## INSTRUCTIONS TO FOLLOW
Take from the data every line in which the word "structures" is found.

## RAW DATA
Relaxed structures from a DFT study of an O vacancy holding one H in amorphous In-Ga oxide (In:Ga = 3:1)

They can include metastable forms and reference structures, such as a clean host or a free molecule. Learned potentials proposed many of the starting structures, and made any amorphous part.

A periodic cell (Ga18HIn54O107, charge +1), relaxed in r2SCAN:
180
Lattice="13.3577 0 0 0 13.3577 0 0 0 13.3577" pbc="T T T"
O 2.151 13.349 0.033
O 8.83 2.164 0.067
In 8.279 6.72 0.069
Ga 11.662 10.386 0.099
In 0.97 8.737 0.238
In 13.34 4.712 0.33
O 11.621 5.921 0.539
O 11.72 8.553 0.465
O 8.239 8.745 0.481
O 0.1 10.583 0.488
O 2.748 10.086 0.667
O 11.801 3.124 0.831
O 6.336 6.188 0.761
Ga 11.427 13.291 0.827
O 3.562 2.479 0.898
In 10.113 4.418 1.01
O 10.629 11.603 0.978
Ga 4.338 9.264 1.226
O 13.159 0.16 1.318
In 1.364 1.69 1.374
O 6.587 3.061 1.501
In 1.324 11.964 1.461
In 6.504 11.981 1.597
In 2.738 6.165 1.719
O 4.859 13.198 1.718
O 1.192 7.632 1.939
In 8.275 1.903 2.031
O 1.329 4.698 1.988
O 9.373 6.246 1.983
Ga 4.864 3.1 2.066
O 10.383 0.642 2.223
In 11.381 7.18 2.247
O 4.092 7.697 2.164
Ga 8.349 9.09 2.221
O 5.499 10.257 2.176
O 7.726 0.045 2.604
O 4.31 4.849 2.622
O 9.544 3.373 2.768
In 5.758 6.519 2.77
O 8.014 10.797 2.777
O 2.17 0.277 2.858
In 11.494 2.313 2.876
In 9.653 12.131 2.977
O 0.194 2.368 3.154
O 9.835 8.537 3.175
O 7.119 8.107 3.347
O 0.842 10.924 3.299
O 12.059 5.335 3.449
In 0.896 8.865 3.507
In 4.158 0.303 3.631
O 4.622 2.333 3.719
In 0.581 4.337 3.931
O 11.126 11.004 3.851
O 12.387 8.034 3.965
In 8.728 6.855 4.077
In 6.303 10.211 4.132
O 7.633 5.174 4.439
Ga 12.814 11.456 4.407
O 5.763 12.45 4.417
Ga 7.266 0.164 4.462
O 12.766 13.248 4.499
In 1.22 0.963 4.646
In 3.703 4.271 4.598
O 7.497 2.003 4.667
O 4.97 6.475 4.804
O 4.349 9.931 4.773
O 10.782 2.339 4.86
O 8.751 12.588 4.947
O 2.068 2.965 4.951
In 9.057 3.6 4.962
O 2.081 5.696 4.995
In 10.882 9.252 4.976
O 1.927 8.571 5.169
In 11.993 6.193 5.359
O 10.221 7.292 5.571
In 3.893 8.052 5.615
O 3.1 13.294 5.561
O 7.509 10.122 5.824
O 12.767 10.284 5.897
In 11.599 0.814 5.968
Ga 6.365 2.662 6.027
O 13.127 4.466 6.027
O 5.021 3.903 6.098
In 3.893 11.338 6.141
O 10.312 4.814 6.317
In 6.242 5.626 6.324
Ga 8.878 11.437 6.389
O 0.328 1.355 6.56
O 7.661 7.13 6.582
O 5.792 1.1 6.734
Ga 1.58 6.293 6.711
O 10.061 10.047 6.719
O 7.616 3.853 6.802
O 13.241 7.191 6.939
In 0.953 9.184 6.92
O 10.556 12.635 6.904
In 1.371 3.159 6.957
O 5.244 8.795 7.148
Ga 7.092 8.848 7.097
O 2.281 10.74 7.344
In 9.389 6.335 7.447
In 3.798 0.753 7.464
In 11.683 3.792 7.513
O 2.61 7.71 7.455
O 5.028 12.222 7.623
O 11.083 1.847 7.749
In 11.618 10.998 7.832
Ga 6.726 0.107 8.031
O 3.081 2.556 7.995
O 1.898 4.989 7.956
O 4.966 6.058 8.005
O 7.983 12.056 7.959
O 13.255 12.358 8.118
O 8.088 1.413 8.254
In 9.736 0.269 8.611
O 0.016 3.041 8.635
In 3.889 4.417 8.716
O 10.275 7.682 8.714
O 13.056 9.547 8.743
Ga 1.518 11.731 8.687
In 12.992 0.979 8.813
In 4.311 7.945 8.832
O 7.797 9.024 8.758
In 7.763 3.403 8.927
In 12.303 7.474 9.008
O 5.654 3.357 9.107
O 11.927 5.332 9.05
O 2.788 13.047 9.075
O 8.97 5.105 9.221
O 10.113 11.384 9.428
Ga 8.363 10.633 9.535
In 4.745 11.704 9.633
O 5.886 0.258 9.722
O 3.985 9.791 9.83
O 11.369 0.269 9.859
In 0.529 4.601 9.853
H 0.848 6.63 9.862
In 8.903 7.793 10.305
O 6.701 11.089 10.403
O 1.233 11.312 10.494
O 2.518 4.562 10.595
In 5.464 2.127 10.722
In 10.515 4.815 10.741
O 4.059 7.009 10.681
Ga 13.323 9.939 10.719
O 0.478 1.185 10.752
O 7.754 2.601 10.932
O 10.611 2.773 10.997
O 12.406 8.305 10.964
Ga 10.813 12.366 11.043
O 8.828 9.68 11.146
O 9.02 13.296 11.064
In 2.107 0.013 11.187
In 2.115 6.708 11.36
O 3.529 1.703 11.489
In 7.036 12.848 11.53
O 12.646 4.377 11.573
O 10.274 6.716 11.613
O 7.193 7.324 11.599
O 1.637 8.887 11.602
O 3.935 12.128 11.624
Ga 9.347 1.672 11.727
O 11.86 10.946 11.664
In 3.368 10.08 11.825
In 12.474 2.201 11.999
O 5.296 4.112 12.048
In 7.029 9.572 12.236
In 5.272 6.377 12.276
In 3.11 3.609 12.428
Ga 11.899 7.241 12.445
O 11.169 0.508 12.475
O 6.094 1.077 12.511
O 0.461 6.689 12.748
O 8.781 4.8 12.802
O 5.005 8.989 12.821
In 7.141 3.443 12.856
O 1.056 2.944 13.074
O 3.217 5.798 13.059
O 7.082 11.509 13.095
In 4.2 0.537 13.265

A periodic cell (Ga18HIn54O107, charge +1), relaxed in HSE06:
180
Lattice="13.3577 0 0 0 13.3577 0 0 0 13.3577" pbc="T T T"
O 2.178 13.339 0.012
O 8.824 2.205 0.069
Ga 11.653 10.365 0.078
In 8.218 6.728 0.168
In 1.013 8.741 0.188
In 13.333 4.693 0.329
O 0.111 10.57 0.331
O 11.694 8.543 0.453
O 8.234 8.746 0.524
O 11.626 5.917 0.561
O 2.751 10.181 0.718
O 11.792 3.138 0.842
O 6.28 6.203 0.786
Ga 11.468 13.263 0.834
O 3.572 2.48 0.894
In 10.12 4.433 1.016
O 10.658 11.588 0.981
Ga 4.325 9.327 1.245
O 13.204 0.087 1.32
In 1.349 1.634 1.373
In 1.36 11.894 1.391
O 6.576 3.066 1.501
In 6.511 11.985 1.604
In 2.72 6.171 1.692
O 4.871 13.193 1.712
O 1.201 7.662 1.897
In 8.27 1.926 2.013
O 1.305 4.733 1.994
O 9.383 6.247 2.012
Ga 4.854 3.13 2.064
O 4.046 7.731 2.128
O 10.425 0.625 2.216
In 11.379 7.183 2.244
O 5.499 10.279 2.225
Ga 8.332 9.107 2.262
O 7.747 0.07 2.577
O 4.29 4.873 2.637
O 9.542 3.367 2.76
In 5.689 6.594 2.774
O 8.009 10.818 2.79
O 2.183 0.275 2.858
In 11.483 2.32 2.865
In 9.66 12.136 2.963
O 0.181 2.362 3.139
O 9.827 8.537 3.185
O 0.799 10.879 3.22
O 7.122 8.091 3.352
O 12.07 5.345 3.474
In 0.902 8.837 3.494
In 4.16 0.313 3.616
O 4.597 2.337 3.696
O 11.115 11.004 3.834
In 0.574 4.332 3.924
O 12.386 8.036 3.946
In 8.735 6.849 4.071
In 6.274 10.283 4.17
Ga 7.287 0.186 4.43
Ga 12.811 11.442 4.352
O 5.779 12.497 4.388
O 7.701 5.166 4.501
O 12.799 13.225 4.514
In 1.227 0.965 4.628
In 3.684 4.254 4.59
O 7.504 2.008 4.701
O 10.782 2.333 4.845
O 4.986 6.53 4.805
O 4.344 9.962 4.836
O 2.047 2.969 4.939
O 8.743 12.578 4.916
In 9.073 3.595 4.98
O 2.085 5.682 5.007
In 10.88 9.253 4.954
O 1.93 8.592 5.16
In 11.993 6.195 5.366
O 10.229 7.292 5.569
In 3.89 8.069 5.643
O 3.094 13.3 5.558
O 7.477 10.114 5.833
In 11.635 0.829 5.947
O 12.757 10.285 5.859
O 5.048 3.918 6.035
O 13.136 4.473 6.028
Ga 6.371 2.665 6.052
In 3.784 11.346 6.166
O 10.326 4.813 6.338
In 6.243 5.633 6.307
Ga 8.827 11.441 6.362
O 0.342 1.355 6.545
O 7.662 7.116 6.624
Ga 1.587 6.281 6.719
O 10.04 10.078 6.667
O 5.78 1.122 6.785
O 7.604 3.853 6.836
O 13.248 7.188 6.949
In 0.906 9.165 6.893
O 10.555 12.67 6.861
In 1.378 3.149 6.951
Ga 7.091 8.834 7.114
O 5.253 8.749 7.17
In 9.394 6.329 7.446
O 2.604 7.71 7.447
O 2.195 10.724 7.358
In 3.782 0.736 7.48
In 11.716 3.795 7.5
O 4.943 12.223 7.623
O 11.111 1.86 7.719
In 11.574 11.028 7.762
O 7.96 12.111 7.904
O 3.104 2.559 7.952
O 1.904 4.973 7.956
O 4.945 6.025 7.973
Ga 6.743 0.162 8.057
O 13.2 12.361 8.167
O 8.103 1.449 8.323
In 9.742 0.28 8.55
O 0.034 3.032 8.636
In 3.891 4.405 8.723
O 10.272 7.652 8.737
O 12.913 9.567 8.692
Ga 1.465 11.717 8.711
In 12.973 0.985 8.825
In 4.315 7.901 8.835
O 7.826 9.024 8.758
In 7.745 3.442 8.947
O 11.962 5.331 9.032
In 12.293 7.476 9.037
O 5.647 3.365 9.15
O 2.708 13.05 9.074
O 8.985 5.107 9.231
O 10.069 11.447 9.406
Ga 8.386 10.607 9.559
In 4.786 11.668 9.614
O 5.88 0.249 9.727
In 0.556 4.598 9.841
O 4.061 9.754 9.821
O 11.313 0.338 9.856
H 0.865 6.596 9.883
In 8.906 7.747 10.334
O 6.739 11.1 10.402
O 1.174 11.201 10.488
O 2.532 4.517 10.596
O 4.133 6.898 10.65
Ga 13.077 10.074 10.616
In 5.478 2.117 10.741
In 10.584 4.81 10.688
O 0.465 1.136 10.759
O 7.731 2.649 10.954
O 10.601 2.799 11.041
O 12.53 8.344 10.984
Ga 10.758 12.465 11.065
O 9.001 13.335 11.149
In 2.134 0.024 11.175
O 8.832 9.635 11.155
In 2.177 6.643 11.38
O 3.542 1.699 11.494
O 10.393 6.693 11.533
In 7.032 12.832 11.546
O 12.684 4.325 11.55
O 7.219 7.301 11.644
O 11.719 10.972 11.634
O 3.918 12.106 11.56
Ga 9.291 1.734 11.714
O 1.942 8.693 11.736
In 3.444 10.065 11.812
In 12.477 2.189 11.989
O 5.31 4.09 12.071
In 5.299 6.301 12.257
In 7.062 9.566 12.273
In 3.097 3.58 12.438
O 11.228 0.5 12.492
O 6.086 1.048 12.504
Ga 11.947 7.23 12.451
O 0.452 6.642 12.73
In 7.148 3.484 12.88
O 8.753 4.854 12.869
O 5.047 9.079 12.865
O 1.05 2.915 13.105
O 3.232 5.732 13.066
O 7.092 11.505 13.111
In 4.204 0.559 13.285

A periodic cell (Ga18HIn54O107, charge -1), relaxed in r2SCAN:
180
Lattice="13.3577 0 0 0 13.3577 0 0 0 13.3577" pbc="T T T"
In 1.022 8.817 0.028
Ga 11.677 10.263 0.015
O 2.193 13.301 0.011
O 8.808 2.47 0.095
In 13.284 4.665 0.127
In 8.334 6.787 0.186
O 11.586 5.905 0.493
O 11.342 8.502 0.614
O 8.191 8.774 0.582
O 0.067 10.558 0.59
O 2.844 10.166 0.666
O 6.476 5.935 0.761
Ga 11.519 13.194 0.808
O 11.764 3.148 0.853
O 10.661 11.542 0.934
O 3.548 2.434 1.04
In 10.098 4.412 1.006
In 1.327 1.628 1.32
Ga 4.351 9.194 1.26
O 13.223 0.04 1.37
O 6.507 3.032 1.537
In 1.405 11.873 1.489
O 1.338 4.522 1.635
In 6.532 11.891 1.572
O 4.886 13.112 1.699
O 1.243 7.741 1.757
In 2.665 6.137 1.868
In 8.209 1.903 1.996
O 9.373 6.229 2.042
O 4.21 7.596 2.134
O 10.418 0.583 2.154
O 5.47 10.235 2.218
Ga 4.831 3.057 2.271
In 11.39 7.167 2.28
Ga 8.366 9.056 2.333
O 7.77 13.349 2.465
O 2.231 0.253 2.828
In 11.445 2.275 2.815
O 9.482 3.36 2.788
O 4.353 4.786 2.768
In 5.849 6.38 2.833
O 8.032 10.778 2.794
In 9.752 12.038 2.888
O 0.155 2.291 3.093
O 9.828 8.492 3.319
O 12.085 5.426 3.405
O 7.113 8.09 3.401
O 1.013 10.799 3.372
In 1.13 8.696 3.518
In 4.196 0.162 3.621
In 0.559 4.318 3.604
O 11.227 10.94 3.836
O 4.933 2.102 3.878
O 1.885 5.984 3.93
O 12.514 8.103 3.974
O 7.399 5.293 4.209
In 8.771 6.845 4.22
In 6.239 10.145 4.159
Ga 7.348 0.061 4.318
Ga 12.934 11.332 4.4
O 5.838 12.379 4.378
O 7.551 1.902 4.533
O 12.909 13.128 4.504
In 1.272 1.003 4.568
O 2.089 3.107 4.744
O 10.805 2.262 4.806
In 3.424 4.835 4.759
O 8.866 12.569 4.817
O 4.852 6.564 4.877
O 4.291 9.886 4.853
In 9.005 3.455 4.961
In 10.935 9.242 5.039
In 12.417 6.378 5.298
O 1.907 8.55 5.356
Ga 6.058 2.592 5.512
O 3.077 13.264 5.527
O 10.475 7.188 5.6
O 7.481 10.158 5.821
In 11.69 0.747 5.868
O 4.914 3.98 5.945
O 13.105 4.487 5.889
In 3.829 8.051 5.873
O 12.749 10.267 5.995
In 6.358 5.643 6.146
In 3.762 11.305 6.173
O 10.067 4.652 6.304
Ga 8.846 11.499 6.322
O 7.838 7.169 6.404
O 0.39 1.412 6.459
O 7.437 3.778 6.557
O 5.709 1.232 6.7
O 9.988 10.082 6.703
In 1.361 3.287 6.761
O 2.539 5.144 6.819
O 10.581 12.647 6.839
Ga 7.155 8.83 7.052
In 0.885 9.153 7.069
O 13.271 7.234 7.183
O 5.304 8.788 7.208
In 11.666 3.788 7.321
In 3.749 0.754 7.441
In 9.573 6.329 7.422
O 2.197 10.726 7.447
O 11.16 1.823 7.625
O 4.921 12.259 7.568
O 7.967 12.379 7.727
In 11.543 11.045 7.832
O 2.995 2.581 7.89
O 5.256 6.096 7.926
Ga 1.517 6.29 7.912
O 2.622 7.808 7.855
Ga 6.76 0.404 7.987
In 4.188 4.311 8.018
O 13.221 12.406 8.142
O 8.149 1.633 8.349
In 9.729 0.337 8.493
O 0.059 3.149 8.48
O 10.177 7.876 8.633
In 12.997 1.068 8.713
Ga 1.476 11.798 8.747
In 7.663 3.607 8.797
O 11.539 5.292 8.831
O 7.719 8.999 8.767
O 12.775 9.669 8.941
In 4.521 7.923 8.965
O 5.631 3.312 9.054
O 2.76 13.096 9.091
In 12.077 7.481 9.187
O 8.73 5.399 9.265
O 9.976 11.529 9.408
Ga 8.441 10.521 9.611
In 4.839 11.749 9.569
O 5.892 0.357 9.67
O 11.321 0.401 9.805
In 0.462 4.709 9.786
O 4.263 9.798 9.899
H 0.064 7.203 10.217
In 8.767 7.601 10.216
O 6.822 11.146 10.338
O 0.484 1.17 10.63
O 1.225 11.336 10.556
In 10.466 4.841 10.71
O 4.22 6.809 10.655
Ga 13.027 10.337 10.716
In 5.477 2.254 10.803
O 10.496 2.805 10.943
O 2.212 4.604 10.936
O 7.626 2.912 10.967
O 8.868 9.499 11.135
Ga 10.702 12.683 11.121
In 2.146 0.082 11.194
O 8.949 0.147 11.198
O 10.666 6.879 11.225
O 12.553 4.321 11.426
In 2.28 6.609 11.501
In 6.995 12.861 11.506
O 3.543 1.753 11.563
O 4.034 12.163 11.569
Ga 9.087 1.942 11.687
O 7.222 7.299 11.685
O 2.13 8.658 11.665
O 11.683 11.249 11.682
In 12.441 2.167 11.85
O 12.686 8.979 11.902
In 3.562 10.109 11.854
O 5.237 4.106 12.099
In 7.093 9.531 12.255
In 5.288 6.409 12.381
O 11.248 0.573 12.528
O 6.123 1.072 12.514
In 3.062 3.619 12.586
O 0.412 6.644 12.646
Ga 11.925 7.316 12.551
O 8.935 5.004 12.671
O 5.106 8.904 12.88
O 0.944 2.766 12.974
In 7.095 3.79 12.999
O 7.065 11.47 13.042
O 3.338 5.816 13.218
In 4.234 0.561 13.299

A periodic cell (Ga18HIn54O107, charge -1), relaxed in HSE06:
180
Lattice="13.3577 0 0 0 13.3577 0 0 0 13.3577" pbc="T T T"
In 1.006 8.819 0.009
O 8.777 2.43 0.128
In 13.271 4.675 0.133
In 8.293 6.765 0.232
O 11.579 5.902 0.507
O 0.084 10.576 0.518
O 11.386 8.496 0.626
O 8.216 8.753 0.596
O 2.855 10.191 0.649
O 6.423 5.993 0.793
Ga 11.565 13.162 0.823
O 11.747 3.166 0.894
O 10.688 11.526 0.927
O 3.544 2.453 1.042
In 10.095 4.417 1.059
In 1.333 1.592 1.316
Ga 4.355 9.229 1.264
O 13.271 0.001 1.375
O 6.478 3.061 1.536
In 1.435 11.84 1.457
O 1.327 4.573 1.62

## RESULT
Relaxed structures from a DFT study of an O vacancy holding one H in amorphous In-Ga oxide (In:Ga = 3:1)
They can include metastable forms and reference structures, such as a clean host or a free molecule. Learned potentials proposed many of the starting structures, and made any amorphous part.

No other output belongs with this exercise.